◆ **WHAT THIS TASK INVOLVES**
Provide the number of lines of the records that include "above", with no other content.

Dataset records
•••
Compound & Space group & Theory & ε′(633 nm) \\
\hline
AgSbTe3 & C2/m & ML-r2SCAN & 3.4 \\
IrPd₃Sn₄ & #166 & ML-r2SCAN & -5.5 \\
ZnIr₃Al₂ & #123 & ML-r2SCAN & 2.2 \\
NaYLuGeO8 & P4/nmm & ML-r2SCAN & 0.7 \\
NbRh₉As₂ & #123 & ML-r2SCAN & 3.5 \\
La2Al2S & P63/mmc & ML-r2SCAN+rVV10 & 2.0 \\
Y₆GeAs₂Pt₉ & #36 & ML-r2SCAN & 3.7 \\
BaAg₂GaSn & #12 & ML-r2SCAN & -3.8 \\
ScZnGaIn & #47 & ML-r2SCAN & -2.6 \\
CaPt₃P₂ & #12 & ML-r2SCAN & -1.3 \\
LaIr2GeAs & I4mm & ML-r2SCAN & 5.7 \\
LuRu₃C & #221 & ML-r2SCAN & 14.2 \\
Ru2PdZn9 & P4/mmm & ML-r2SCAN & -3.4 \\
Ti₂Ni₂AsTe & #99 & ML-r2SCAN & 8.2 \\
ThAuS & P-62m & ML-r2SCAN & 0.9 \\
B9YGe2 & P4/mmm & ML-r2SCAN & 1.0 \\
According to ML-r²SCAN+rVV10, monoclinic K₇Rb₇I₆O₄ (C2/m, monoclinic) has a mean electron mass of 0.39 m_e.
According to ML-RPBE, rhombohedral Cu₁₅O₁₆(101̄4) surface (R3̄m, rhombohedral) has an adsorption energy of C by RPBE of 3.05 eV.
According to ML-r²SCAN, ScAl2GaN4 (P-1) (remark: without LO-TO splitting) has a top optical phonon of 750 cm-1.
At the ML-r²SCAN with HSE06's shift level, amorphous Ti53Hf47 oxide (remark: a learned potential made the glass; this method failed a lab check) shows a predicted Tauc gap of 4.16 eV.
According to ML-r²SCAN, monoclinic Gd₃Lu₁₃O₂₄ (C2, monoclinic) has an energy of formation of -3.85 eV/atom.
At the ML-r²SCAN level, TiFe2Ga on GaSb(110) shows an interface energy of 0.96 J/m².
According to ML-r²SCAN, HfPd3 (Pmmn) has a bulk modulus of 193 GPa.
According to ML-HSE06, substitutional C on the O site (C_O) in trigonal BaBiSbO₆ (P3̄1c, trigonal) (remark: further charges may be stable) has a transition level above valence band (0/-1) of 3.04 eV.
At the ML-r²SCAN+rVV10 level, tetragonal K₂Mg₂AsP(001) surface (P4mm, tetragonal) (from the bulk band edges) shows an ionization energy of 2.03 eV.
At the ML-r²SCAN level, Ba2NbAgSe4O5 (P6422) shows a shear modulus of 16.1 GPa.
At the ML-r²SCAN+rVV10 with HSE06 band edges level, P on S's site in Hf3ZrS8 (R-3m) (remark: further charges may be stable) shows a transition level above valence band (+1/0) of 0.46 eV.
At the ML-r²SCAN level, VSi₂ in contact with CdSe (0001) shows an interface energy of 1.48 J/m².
•••
◆ **REPLY TO THE EXERCISE**
2